### YOUR OBJECTIVE:
Lines with the string "unit" must each be copied from the listing.

### PROVIDED ENTRIES:
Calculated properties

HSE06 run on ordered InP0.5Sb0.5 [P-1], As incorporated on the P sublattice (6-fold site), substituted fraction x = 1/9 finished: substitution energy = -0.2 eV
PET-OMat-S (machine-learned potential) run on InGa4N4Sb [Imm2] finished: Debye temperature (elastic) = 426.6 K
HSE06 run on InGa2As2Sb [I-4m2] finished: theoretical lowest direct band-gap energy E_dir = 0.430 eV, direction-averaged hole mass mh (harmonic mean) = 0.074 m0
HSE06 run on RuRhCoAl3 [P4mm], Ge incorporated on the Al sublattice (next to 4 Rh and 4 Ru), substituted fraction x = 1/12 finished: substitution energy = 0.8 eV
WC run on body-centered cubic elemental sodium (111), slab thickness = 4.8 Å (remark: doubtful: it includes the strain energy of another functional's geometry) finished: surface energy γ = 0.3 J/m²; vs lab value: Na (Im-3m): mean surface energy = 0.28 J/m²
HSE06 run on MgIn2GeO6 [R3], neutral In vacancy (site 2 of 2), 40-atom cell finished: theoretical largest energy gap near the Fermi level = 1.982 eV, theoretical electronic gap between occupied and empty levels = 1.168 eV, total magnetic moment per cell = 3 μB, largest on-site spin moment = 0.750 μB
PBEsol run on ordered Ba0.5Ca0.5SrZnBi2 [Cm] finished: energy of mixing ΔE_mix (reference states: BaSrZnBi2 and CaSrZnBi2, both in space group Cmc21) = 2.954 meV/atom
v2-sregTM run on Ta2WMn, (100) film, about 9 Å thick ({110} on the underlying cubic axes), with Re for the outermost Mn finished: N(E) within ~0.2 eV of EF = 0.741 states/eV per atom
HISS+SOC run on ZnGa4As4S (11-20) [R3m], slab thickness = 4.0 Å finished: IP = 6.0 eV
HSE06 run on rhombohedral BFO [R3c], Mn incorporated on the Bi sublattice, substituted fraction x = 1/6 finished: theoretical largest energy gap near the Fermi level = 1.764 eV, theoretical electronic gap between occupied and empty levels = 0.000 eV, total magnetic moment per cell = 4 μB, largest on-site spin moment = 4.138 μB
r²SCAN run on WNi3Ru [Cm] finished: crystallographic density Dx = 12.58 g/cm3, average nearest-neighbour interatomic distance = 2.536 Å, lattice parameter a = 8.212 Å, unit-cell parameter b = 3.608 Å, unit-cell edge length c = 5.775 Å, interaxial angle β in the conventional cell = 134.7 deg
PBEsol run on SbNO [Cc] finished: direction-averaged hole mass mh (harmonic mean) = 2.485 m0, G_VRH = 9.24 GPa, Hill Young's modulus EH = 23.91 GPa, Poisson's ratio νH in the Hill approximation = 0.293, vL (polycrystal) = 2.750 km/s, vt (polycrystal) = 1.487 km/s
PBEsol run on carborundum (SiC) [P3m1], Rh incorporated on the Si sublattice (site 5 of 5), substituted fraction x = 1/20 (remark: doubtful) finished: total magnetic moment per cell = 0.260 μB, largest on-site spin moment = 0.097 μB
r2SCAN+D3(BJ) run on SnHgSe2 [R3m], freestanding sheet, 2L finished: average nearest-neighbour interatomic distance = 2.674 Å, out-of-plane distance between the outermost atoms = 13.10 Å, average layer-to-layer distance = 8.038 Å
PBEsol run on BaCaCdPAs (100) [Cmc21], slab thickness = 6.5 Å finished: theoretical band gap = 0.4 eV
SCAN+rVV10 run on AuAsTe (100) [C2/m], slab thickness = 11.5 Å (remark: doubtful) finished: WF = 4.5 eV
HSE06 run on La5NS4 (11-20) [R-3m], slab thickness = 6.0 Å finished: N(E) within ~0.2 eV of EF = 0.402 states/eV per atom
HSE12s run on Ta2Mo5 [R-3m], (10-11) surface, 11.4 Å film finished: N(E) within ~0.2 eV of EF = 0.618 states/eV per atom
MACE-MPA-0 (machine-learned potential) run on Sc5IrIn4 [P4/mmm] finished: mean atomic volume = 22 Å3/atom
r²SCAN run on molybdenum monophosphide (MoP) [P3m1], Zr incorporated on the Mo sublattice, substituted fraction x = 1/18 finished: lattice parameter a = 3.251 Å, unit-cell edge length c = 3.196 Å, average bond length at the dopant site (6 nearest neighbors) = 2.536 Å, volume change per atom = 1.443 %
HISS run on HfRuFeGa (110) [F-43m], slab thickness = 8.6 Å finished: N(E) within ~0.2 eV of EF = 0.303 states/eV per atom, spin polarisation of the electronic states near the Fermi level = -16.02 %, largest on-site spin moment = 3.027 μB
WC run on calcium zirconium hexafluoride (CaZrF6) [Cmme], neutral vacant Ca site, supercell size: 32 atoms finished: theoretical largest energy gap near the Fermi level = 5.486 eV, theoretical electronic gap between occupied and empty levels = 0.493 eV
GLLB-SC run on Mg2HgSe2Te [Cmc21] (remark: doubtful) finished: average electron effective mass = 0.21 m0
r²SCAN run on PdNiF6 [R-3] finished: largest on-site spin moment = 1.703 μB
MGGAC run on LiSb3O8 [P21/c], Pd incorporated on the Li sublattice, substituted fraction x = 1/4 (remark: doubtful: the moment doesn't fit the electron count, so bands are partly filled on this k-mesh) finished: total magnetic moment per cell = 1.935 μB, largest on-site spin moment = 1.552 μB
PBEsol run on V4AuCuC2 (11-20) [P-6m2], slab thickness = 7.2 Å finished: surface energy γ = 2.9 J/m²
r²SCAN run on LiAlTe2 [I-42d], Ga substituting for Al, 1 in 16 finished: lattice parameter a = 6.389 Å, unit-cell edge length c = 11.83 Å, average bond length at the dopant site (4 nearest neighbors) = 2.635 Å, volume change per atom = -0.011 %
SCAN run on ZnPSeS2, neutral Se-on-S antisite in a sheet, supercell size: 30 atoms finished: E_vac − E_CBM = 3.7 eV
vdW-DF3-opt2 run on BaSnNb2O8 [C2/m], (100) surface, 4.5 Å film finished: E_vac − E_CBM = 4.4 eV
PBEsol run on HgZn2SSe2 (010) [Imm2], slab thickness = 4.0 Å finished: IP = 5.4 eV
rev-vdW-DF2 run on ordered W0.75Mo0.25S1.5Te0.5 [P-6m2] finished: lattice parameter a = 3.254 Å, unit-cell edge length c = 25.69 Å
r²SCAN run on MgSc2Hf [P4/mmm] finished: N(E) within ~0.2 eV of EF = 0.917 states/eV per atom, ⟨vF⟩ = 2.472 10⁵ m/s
...
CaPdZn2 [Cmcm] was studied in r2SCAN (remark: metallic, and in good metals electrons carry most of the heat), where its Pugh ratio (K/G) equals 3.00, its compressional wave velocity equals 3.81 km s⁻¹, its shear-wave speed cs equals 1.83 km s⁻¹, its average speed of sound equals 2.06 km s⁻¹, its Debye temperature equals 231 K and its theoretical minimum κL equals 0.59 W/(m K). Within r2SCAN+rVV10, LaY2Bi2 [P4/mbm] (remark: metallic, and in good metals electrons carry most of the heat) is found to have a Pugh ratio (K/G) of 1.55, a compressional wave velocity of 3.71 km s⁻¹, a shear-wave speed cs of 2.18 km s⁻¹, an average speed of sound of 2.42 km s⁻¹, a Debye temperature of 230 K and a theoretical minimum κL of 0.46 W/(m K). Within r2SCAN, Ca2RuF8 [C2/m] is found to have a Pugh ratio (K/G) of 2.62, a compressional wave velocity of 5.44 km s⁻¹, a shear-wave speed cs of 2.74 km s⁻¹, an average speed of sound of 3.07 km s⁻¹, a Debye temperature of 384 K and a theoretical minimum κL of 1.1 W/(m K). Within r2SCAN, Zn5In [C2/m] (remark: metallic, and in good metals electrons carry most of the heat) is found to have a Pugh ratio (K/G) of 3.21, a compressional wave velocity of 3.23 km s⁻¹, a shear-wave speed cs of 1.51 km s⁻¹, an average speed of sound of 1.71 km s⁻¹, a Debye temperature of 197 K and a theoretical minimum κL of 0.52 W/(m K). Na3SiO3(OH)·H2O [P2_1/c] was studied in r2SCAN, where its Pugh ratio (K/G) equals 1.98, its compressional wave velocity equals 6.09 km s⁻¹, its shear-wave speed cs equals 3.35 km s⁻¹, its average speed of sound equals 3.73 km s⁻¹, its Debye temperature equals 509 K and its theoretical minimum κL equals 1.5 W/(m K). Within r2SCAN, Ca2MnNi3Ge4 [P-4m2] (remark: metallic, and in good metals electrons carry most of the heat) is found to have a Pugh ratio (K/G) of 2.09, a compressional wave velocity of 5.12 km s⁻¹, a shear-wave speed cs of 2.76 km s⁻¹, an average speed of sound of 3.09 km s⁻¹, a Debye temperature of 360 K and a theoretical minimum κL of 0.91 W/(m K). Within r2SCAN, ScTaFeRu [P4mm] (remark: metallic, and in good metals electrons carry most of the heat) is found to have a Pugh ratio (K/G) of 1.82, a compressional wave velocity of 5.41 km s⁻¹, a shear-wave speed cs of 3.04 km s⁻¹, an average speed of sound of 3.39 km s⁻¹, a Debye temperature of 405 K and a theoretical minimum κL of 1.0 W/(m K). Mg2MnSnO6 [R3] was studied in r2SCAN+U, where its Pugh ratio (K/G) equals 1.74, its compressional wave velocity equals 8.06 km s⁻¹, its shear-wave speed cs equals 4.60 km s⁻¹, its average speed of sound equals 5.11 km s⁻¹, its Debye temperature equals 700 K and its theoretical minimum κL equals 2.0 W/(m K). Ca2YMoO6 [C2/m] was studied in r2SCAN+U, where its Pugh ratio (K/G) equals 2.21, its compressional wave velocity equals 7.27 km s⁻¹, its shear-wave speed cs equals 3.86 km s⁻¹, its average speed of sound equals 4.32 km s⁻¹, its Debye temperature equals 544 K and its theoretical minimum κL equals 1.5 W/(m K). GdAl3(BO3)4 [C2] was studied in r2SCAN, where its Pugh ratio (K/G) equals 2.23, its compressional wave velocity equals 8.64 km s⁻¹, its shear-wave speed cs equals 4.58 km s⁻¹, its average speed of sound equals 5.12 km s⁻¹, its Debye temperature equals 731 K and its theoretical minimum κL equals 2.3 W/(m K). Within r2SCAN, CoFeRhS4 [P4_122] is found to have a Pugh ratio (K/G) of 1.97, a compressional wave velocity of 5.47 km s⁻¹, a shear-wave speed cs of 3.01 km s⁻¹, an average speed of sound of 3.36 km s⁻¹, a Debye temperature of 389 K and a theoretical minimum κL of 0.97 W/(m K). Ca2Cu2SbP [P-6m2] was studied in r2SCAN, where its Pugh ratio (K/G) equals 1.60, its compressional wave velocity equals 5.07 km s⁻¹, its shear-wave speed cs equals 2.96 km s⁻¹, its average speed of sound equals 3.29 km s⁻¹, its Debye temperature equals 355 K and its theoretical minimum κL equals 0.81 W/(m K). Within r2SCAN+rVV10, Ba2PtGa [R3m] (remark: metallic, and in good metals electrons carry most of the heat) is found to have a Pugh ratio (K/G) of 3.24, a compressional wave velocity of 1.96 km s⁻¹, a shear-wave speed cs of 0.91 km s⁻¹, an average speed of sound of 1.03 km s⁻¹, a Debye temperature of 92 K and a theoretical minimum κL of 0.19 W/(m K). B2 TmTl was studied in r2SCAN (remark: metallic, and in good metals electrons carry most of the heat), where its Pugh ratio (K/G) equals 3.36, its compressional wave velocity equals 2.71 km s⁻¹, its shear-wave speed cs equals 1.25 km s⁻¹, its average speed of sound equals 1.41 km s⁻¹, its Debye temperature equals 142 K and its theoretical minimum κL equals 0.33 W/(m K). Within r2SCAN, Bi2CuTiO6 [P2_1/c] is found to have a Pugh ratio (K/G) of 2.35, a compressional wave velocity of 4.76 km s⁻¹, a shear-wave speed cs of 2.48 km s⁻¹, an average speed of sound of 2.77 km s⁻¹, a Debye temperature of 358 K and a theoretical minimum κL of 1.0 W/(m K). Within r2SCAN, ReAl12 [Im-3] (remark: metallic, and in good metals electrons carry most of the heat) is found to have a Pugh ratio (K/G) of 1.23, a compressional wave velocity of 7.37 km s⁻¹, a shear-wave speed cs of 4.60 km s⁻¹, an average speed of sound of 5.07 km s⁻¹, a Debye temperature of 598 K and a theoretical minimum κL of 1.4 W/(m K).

### RESPONSE TO THIS EXERCISE:
r²SCAN run on WNi3Ru [Cm] finished: crystallographic density Dx = 12.58 g/cm3, average nearest-neighbour interatomic distance = 2.536 Å, lattice parameter a = 8.212 Å, unit-cell parameter b = 3.608 Å, unit-cell edge length c = 5.775 Å, interaxial angle β in the conventional cell = 134.7 deg
r²SCAN run on molybdenum monophosphide (MoP) [P3m1], Zr incorporated on the Mo sublattice, substituted fraction x = 1/18 finished: lattice parameter a = 3.251 Å, unit-cell edge length c = 3.196 Å, average bond length at the dopant site (6 nearest neighbors) = 2.536 Å, volume change per atom = 1.443 %
r²SCAN run on LiAlTe2 [I-42d], Ga substituting for Al, 1 in 16 finished: lattice parameter a = 6.389 Å, unit-cell edge length c = 11.83 Å, average bond length at the dopant site (4 nearest neighbors) = 2.635 Å, volume change per atom = -0.011 %
rev-vdW-DF2 run on ordered W0.75Mo0.25S1.5Te0.5 [P-6m2] finished: lattice parameter a = 3.254 Å, unit-cell edge length c = 25.69 Å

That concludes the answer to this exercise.